§ Work instructions
Look through the records below for the line with "Ru 1.532 1.531 11.061". Return that line and each one after it up to and including the line with "C 1.531 4.593 10.921", exactly.

§ Supplied entries

Relaxed structures: Fd-3m Ti2C(100) on Pm-3m TiRu(100)

1 cell of Ti2C(100) on 4 of TiRu(100), with [01-1] along [010]; the film is strained by +0.6% and +0.6% in the plane and −0.7% along its normal. The learned potential PET-MAD placed the film on the substrate, for up to three pairs of terminations. DFT then relaxed up to 6 Å on each side of the interface, with the rest of the substrate held and the rest of the film rigid, and the same atoms of each slab alone.

The interface (12 C, 16 Ru and 40 Ti atoms), relaxed in r2SCAN+rVV10:
68
Lattice="6.1272 0 0 0 6.1272 0 0 0 36" pbc="T T F"
Ti 0.002 0.002 6.552
Ti 3.066 0.002 6.552
Ti 0.002 3.066 6.552
Ti 3.066 3.066 6.552
Ru 1.532 1.528 7.965
Ru 4.596 1.528 7.965
Ru 1.532 4.591 7.965
Ru 4.596 4.591 7.965
Ti 0.001 0 9.553
Ti 3.064 0 9.553
Ti 0.001 3.063 9.553
Ti 3.064 3.063 9.553
Ru 1.532 1.531 11.061
Ru 4.596 1.531 11.061
Ru 1.532 4.594 11.061
Ru 4.596 4.594 11.061
Ti 0 0.003 12.61
Ti 3.064 0.003 12.614
Ti 0 3.059 12.61
Ti 3.064 3.059 12.614
Ru 1.533 1.531 14.094
Ru 4.594 1.531 14.094
Ru 1.534 4.594 14.117
Ru 4.593 4.595 14.117
Ti 3.063 3.084 15.696
Ti 6.127 3.086 15.674
Ti -0.001 6.103 15.674
Ti 3.063 6.105 15.696
Ru 1.525 1.531 17.035
Ru 4.6 1.531 17.035
Ru 1.527 4.594 17.24
Ru 4.598 4.594 17.24
Ti 6.126 0.04 18.802
Ti 6.126 3.022 18.802
Ti 3.062 0.077 18.891
Ti 3.062 2.985 18.891
C 1.494 1.531 19.058
C 4.63 1.531 19.058
C 3.062 0 21.023
Ti 1.62 1.531 21.028
Ti 4.504 1.531 21.028
C 3.062 3.062 21.023
Ti 1.615 4.594 21.033
Ti 4.51 4.594 21.033
Ti 3.062 3.16 23.121
C 1.528 4.594 23.131
C 4.596 4.594 23.131
Ti 3.062 6.028 23.121
Ti 6.126 3.152 23.167
Ti 6.126 6.036 23.168
Ti 1.443 4.594 25.23
Ti 4.681 4.594 25.23
Ti 1.442 1.531 25.265
Ti 4.683 1.531 25.264
C 6.126 3.066 25.26
C 0 6.121 25.261
Ti 3.061 0.072 27.33
C 4.583 1.529 27.348
Ti 3.061 2.991 27.331
Ti 6.125 0.089 27.354
C 1.54 1.529 27.35
Ti -0.001 2.971 27.353
Ti 1.644 4.595 29.29
Ti 4.478 4.592 29.285
Ti 1.636 1.528 29.402
Ti 4.485 1.528 29.4
C 3.06 3.066 29.539
C 3.063 6.118 29.537

The strained slab of Fd-3m Ti2C(100) alone (12 C and 24 Ti atoms), relaxed in r2SCAN+rVV10:
36
Lattice="6.1272 0 0 0 6.1272 0 0 0 24" pbc="T T F"
C 1.512 1.53 6.598
C 4.609 1.53 6.598
Ti 3.061 0.108 6.757
Ti 6.124 0.131 6.829
Ti 6.124 2.929 6.829
Ti 3.061 2.951 6.757
C 3.06 0.012 8.816
Ti 1.6 1.53 8.78
Ti 4.521 1.53 8.78
C 3.06 3.048 8.816
Ti 1.628 4.593 8.819
Ti 4.492 4.593 8.819
Ti 3.06 3.151 10.897
C 1.531 4.593 10.921
C 4.59 4.593 10.921
Ti 3.06 6.036 10.898
Ti 6.124 3.159 10.957
Ti 6.124 6.027 10.957
Ti 1.441 4.593 13.021
Ti 4.679 4.593 13.02
Ti 1.44 1.53 13.055
Ti 4.681 1.53 13.055
C 6.124 3.065 13.05
C 6.125 6.12 13.052
Ti 3.059 0.071 15.12
Ti 6.124 0.088 15.145
C 1.538 1.528 15.141
C 4.581 1.528 15.139
Ti 3.059 2.99 15.121
Ti 6.125 2.971 15.144
Ti 1.643 4.594 17.08
Ti 4.476 4.591 17.075
Ti 1.635 1.527 17.193
Ti 4.483 1.527 17.19
C 3.058 3.065 17.329
C 3.062 6.117 17.328

The interface (12 C, 16 Ru and 40 Ti atoms), relaxed in r2SCAN+rVV10:
68
Lattice="6.1272 0 0 0 6.1272 0 0 0 36" pbc="T T F"
Ru 1.532 1.531 6.505
Ru 4.596 1.531 6.505
Ru 1.532 4.595 6.505
Ru 4.596 4.595 6.505
Ti 3.062 3.061 7.735
Ti 6.126 3.061 7.735
Ti 3.062 6.125 7.735
Ti 6.126 6.125 7.735
Ru 1.532 1.531 9.384
Ru 4.595 1.531 9.384
Ru 1.532 4.595 9.384
Ru 4.595 4.595 9.384
Ti 3.062 3.063 10.844
Ti 6.125 3.063 10.844
Ti 3.062 6.126 10.844
Ti 6.125 6.126 10.844
Ru 1.53 1.53 12.411
Ru 4.594 1.53 12.41
Ru 1.53 4.596 12.411
Ru 4.594 4.596 12.41
Ti 3.063 -0.001 13.917
Ti 6.125 0 13.917
Ti 3.063 3.063 13.9
Ti 6.125 3.063 13.9
Ru 1.53 1.512 15.474
Ru 4.594 1.513 15.472
Ru 1.53 4.614 15.474
Ru 4.594 4.613 15.472
Ti 3.062 3.063 16.881
Ti 6.126 3.063 16.881
Ti 0.007 0 16.988
Ti 3.053 0 16.988
Ti 1.53 1.592 18.864
Ti 4.594 1.621 18.935
Ti 1.53 4.535 18.864
Ti 4.594 4.507 18.935
C 0.018 3.064 18.954
C 3.043 3.064 18.954
Ti 3.15 3.064 21.013
Ti 6.038 3.064 21.013
Ti 3.15 0 21.083
Ti 6.038 0 21.082
C 4.594 1.533 21.054
C 4.594 4.594 21.054
Ti 4.594 1.442 23.149
Ti 4.594 4.686 23.148
C 3.063 0 23.173
C 6.125 0 23.173
Ti 1.531 1.44 23.203
Ti 1.53 4.687 23.202
Ti 0.085 0 25.27
Ti 2.975 0 25.27
C 1.532 1.527 25.301
Ti 0.088 3.064 25.305
Ti 2.974 3.064 25.305
C 1.531 4.599 25.3
Ti 1.53 1.622 27.394
Ti 4.593 1.605 27.37
C 3.072 3.063 27.39
C 6.115 3.062 27.388
Ti 1.531 4.505 27.394
Ti 4.593 4.524 27.371
Ti 3.176 0.001 29.33
Ti 6.01 6.125 29.325
Ti 3.168 3.061 29.442
Ti 6.017 3.062 29.44
C 4.595 1.524 29.578
C 4.592 4.599 29.579
Relaxed structures from a DFT study of B on Si's site in HfSiO4 (I41/amd)

They can include metastable forms, forms that only their symmetry keeps from distorting, and reference structures, such as a clean host or a free molecule. Many lattices were held, and may come from another functional. Learned potentials proposed many of the starting structures, and made any amorphous part.

A supercell with the defect (1 B, 30 Hf, 120 O and 29 Si atoms, charge +1, net moment 2 μB), relaxed in HSE06:
180
Lattice="9.8718 3.2906 8.9562 3.2906 -9.8718 -8.9562 -3.2906 9.8718 -8.9562" pbc="T T T"
O 0 0.433 -16.757
Si 0 1.647 -15.676
O 1.229 -1.643 -15.261
O 1.213 1.65 -14.594
Hf 3.281 1.654 -14.184
O 3.288 -0.426 -13.768
O -0.012 3.722 -13.098
Si 3.305 -1.643 -12.696
Hf 0 1.647 -12.686
O 2.078 -4.932 -12.274
O 2.083 1.648 -12.279
O 4.517 1.635 -12.282
O 4.58 -1.644 -11.685
O 2.114 -1.644 -11.59
Si 3.294 -4.929 -11.196
Si 3.298 1.641 -11.199
Hf -0.003 4.932 -11.195
O 0.005 0.433 -10.784
O 6.583 0.436 -10.845
O -0.005 2.86 -10.784
O 6.584 2.867 -10.796
O 3.292 -6.143 -10.116
O 3.301 -3.709 -10.122
O 3.305 0.421 -10.124
O 3.298 2.854 -10.117
Hf 3.29 -8.225 -9.702
Hf 3.275 -1.645 -9.684
Si 0 1.647 -9.701
Si 6.586 1.638 -9.725
Hf 3.288 4.938 -9.703
O 1.213 -1.645 -9.283
O 5.374 -1.644 -9.3
O -1.213 4.938 -9.283
O 1.214 4.931 -9.291
O 5.366 4.94 -9.29
O 5.365 -4.917 -8.642
O 1.216 1.645 -8.622
O 5.373 1.629 -8.643
O 7.797 1.629 -8.641
O -1.205 8.219 -8.61
Hf 3.282 -4.937 -8.211
Si 6.581 -1.644 -8.2
Hf 3.295 1.646 -8.216
Si 0.006 4.938 -8.205
Si 6.578 4.94 -8.207
O 3.29 -7.011 -7.801
O 3.29 -2.857 -7.8
O 3.294 -0.435 -7.8
O 3.293 3.721 -7.797
O 3.289 6.152 -7.786
O 6.58 -2.858 -7.129
O 6.582 -0.43 -7.129
O 0.001 3.723 -7.125
O 6.583 3.719 -7.134
O 0.016 6.15 -7.12
O 6.566 6.15 -7.12
Hf 6.573 -4.932 -6.723
Si 3.294 -1.647 -6.712
Hf 0 1.647 -6.716
Hf 6.589 1.644 -6.723
Si 3.29 4.934 -6.716
Hf 0.025 8.227 -6.688
O 2.062 -4.935 -6.305
O 4.494 -4.935 -6.31
O 2.079 1.632 -6.305
O 4.509 1.633 -6.312
O 8.668 1.647 -6.31
O 2.139 8.229 -6.205
O 4.445 8.227 -6.204
O 4.506 -1.651 -5.631
O 2.078 -1.647 -5.635
O 8.656 -1.637 -5.631
O 2.082 4.917 -5.623
O 4.499 4.918 -5.625
O 8.659 4.934 -5.638
B 3.292 8.228 -5.392
Si 3.279 -4.938 -5.227
Hf 6.581 -1.644 -5.212
Si 3.296 1.611 -5.232
Si 9.884 1.65 -5.227
Hf -0.011 4.932 -5.226
Hf 6.591 4.93 -5.228
O 6.583 -6.147 -4.814
O 6.577 -3.721 -4.814
O -0.006 0.433 -4.808
O 6.586 0.433 -4.814
O 0.006 2.86 -4.808
O 6.58 2.859 -4.814
O -0.003 7.011 -4.812
O 6.584 7.01 -4.812
O 3.291 7.075 -4.355
O 3.29 9.38 -4.354
O 3.278 -3.728 -4.137
O 9.867 -3.701 -4.137
O 3.295 0.413 -4.137
O 9.884 0.44 -4.137
O 3.295 2.826 -4.144
O 9.883 2.862 -4.142
Hf 3.289 4.836 -3.754
Si 6.578 -4.933 -3.732
Hf 3.295 -1.658 -3.721
Hf 9.867 -1.629 -3.721
Si 0 1.647 -3.727
Si 6.584 1.645 -3.732
Si 6.567 8.227 -3.74
O 1.212 -1.647 -3.318
O 5.369 -1.648 -3.311
O 7.793 -1.64 -3.311
O 1.223 4.949 -3.324
O 5.354 4.949 -3.325
O 7.788 4.936 -3.323
O 5.363 -4.937 -2.65
O 5.369 1.645 -2.65
O 5.291 8.228 -2.73
O 7.793 -4.932 -2.65
O 1.216 1.643 -2.648
O 7.799 1.649 -2.65
O 7.757 8.228 -2.633
Hf 9.868 -4.905 -2.224
Si 6.581 -1.644 -2.225
Hf 3.294 1.618 -2.224
Hf 9.875 1.652 -2.239
Si 6.574 4.943 -2.243
Hf 3.29 8.228 -2.184
O 3.288 6.148 -1.889
O 3.302 -2.867 -1.811
O 9.856 -2.844 -1.81
O 3.306 -0.444 -1.81
O 9.86 -0.421 -1.812
O 3.287 3.717 -1.84
O 6.574 3.73 -1.161
O 6.566 6.164 -1.168
O 6.57 10.293 -1.165
O 6.582 -2.858 -1.144
O 6.58 -0.43 -1.144
Si 3.286 4.946 -0.769
Si 3.303 -1.656 -0.725
Si 9.859 -1.632 -0.725
Hf 6.583 1.646 -0.747
Hf 6.596 8.229 -0.728
O 11.083 -4.924 -0.332
O 2.079 1.637 -0.332
O 4.506 1.644 -0.334
O 8.658 1.653 -0.334
O 4.497 8.228 -0.344
O 11.077 -1.635 0.346
O 8.655 4.939 0.334
O 4.499 4.955 0.313
O 4.514 -1.649 0.374
O 8.648 -1.639 0.373
Si 3.293 1.644 0.749
Hf 6.577 4.938 0.74
Hf 6.59 11.521 0.745
Hf 6.581 -1.644 0.781
Si 9.866 1.646 0.751
O 6.583 0.433 1.17
O 6.579 2.864 1.159
O 6.577 7.019 1.156
O 6.581 9.441 1.156
O 3.305 0.434 1.836
O 9.856 0.435 1.836
O 3.289 2.864 1.823
O 9.871 2.861 1.831
Si 6.581 1.65 2.24
Si 6.578 8.231 2.244
Hf 9.846 -1.643 2.268
O 5.362 4.951 2.644
O 7.793 4.952 2.651
O 5.372 1.666 3.331
O 7.789 1.667 3.333
O 7.793 8.231 3.321
Hf 9.882 1.652 3.73
Si 6.576 4.973 3.724
O 9.875 -0.427 4.144
O 6.576 3.757 4.812
Hf 6.582 1.748 5.203
O 8.649 1.635 5.632
O 8.655 4.941 6.309
Si 9.868 1.641 6.716
O 9.87 2.855 7.797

§ Written answer
Ru 1.532 1.531 11.061
Ru 4.596 1.531 11.061
Ru 1.532 4.594 11.061
Ru 4.596 4.594 11.061
Ti 0 0.003 12.61
Ti 3.064 0.003 12.614
Ti 0 3.059 12.61
Ti 3.064 3.059 12.614
Ru 1.533 1.531 14.094
Ru 4.594 1.531 14.094
Ru 1.534 4.594 14.117
Ru 4.593 4.595 14.117
Ti 3.063 3.084 15.696
Ti 6.127 3.086 15.674
Ti -0.001 6.103 15.674
Ti 3.063 6.105 15.696
Ru 1.525 1.531 17.035
Ru 4.6 1.531 17.035
Ru 1.527 4.594 17.24
Ru 4.598 4.594 17.24
Ti 6.126 0.04 18.802
Ti 6.126 3.022 18.802
Ti 3.062 0.077 18.891
Ti 3.062 2.985 18.891
C 1.494 1.531 19.058
C 4.63 1.531 19.058
C 3.062 0 21.023
Ti 1.62 1.531 21.028
Ti 4.504 1.531 21.028
C 3.062 3.062 21.023
Ti 1.615 4.594 21.033
Ti 4.51 4.594 21.033
Ti 3.062 3.16 23.121
C 1.528 4.594 23.131
C 4.596 4.594 23.131
Ti 3.062 6.028 23.121
Ti 6.126 3.152 23.167
Ti 6.126 6.036 23.168
Ti 1.443 4.594 25.23
Ti 4.681 4.594 25.23
Ti 1.442 1.531 25.265
Ti 4.683 1.531 25.264
C 6.126 3.066 25.26
C 0 6.121 25.261
Ti 3.061 0.072 27.33
C 4.583 1.529 27.348
Ti 3.061 2.991 27.331
Ti 6.125 0.089 27.354
C 1.54 1.529 27.35
Ti -0.001 2.971 27.353
Ti 1.644 4.595 29.29
Ti 4.478 4.592 29.285
Ti 1.636 1.528 29.402
Ti 4.485 1.528 29.4
C 3.06 3.066 29.539
C 3.063 6.118 29.537

The strained slab of Fd-3m Ti2C(100) alone (12 C and 24 Ti atoms), relaxed in r2SCAN+rVV10:
36
Lattice="6.1272 0 0 0 6.1272 0 0 0 24" pbc="T T F"
C 1.512 1.53 6.598
C 4.609 1.53 6.598
Ti 3.061 0.108 6.757
Ti 6.124 0.131 6.829
Ti 6.124 2.929 6.829
Ti 3.061 2.951 6.757
C 3.06 0.012 8.816
Ti 1.6 1.53 8.78
Ti 4.521 1.53 8.78
C 3.06 3.048 8.816
Ti 1.628 4.593 8.819
Ti 4.492 4.593 8.819
Ti 3.06 3.151 10.897
C 1.531 4.593 10.921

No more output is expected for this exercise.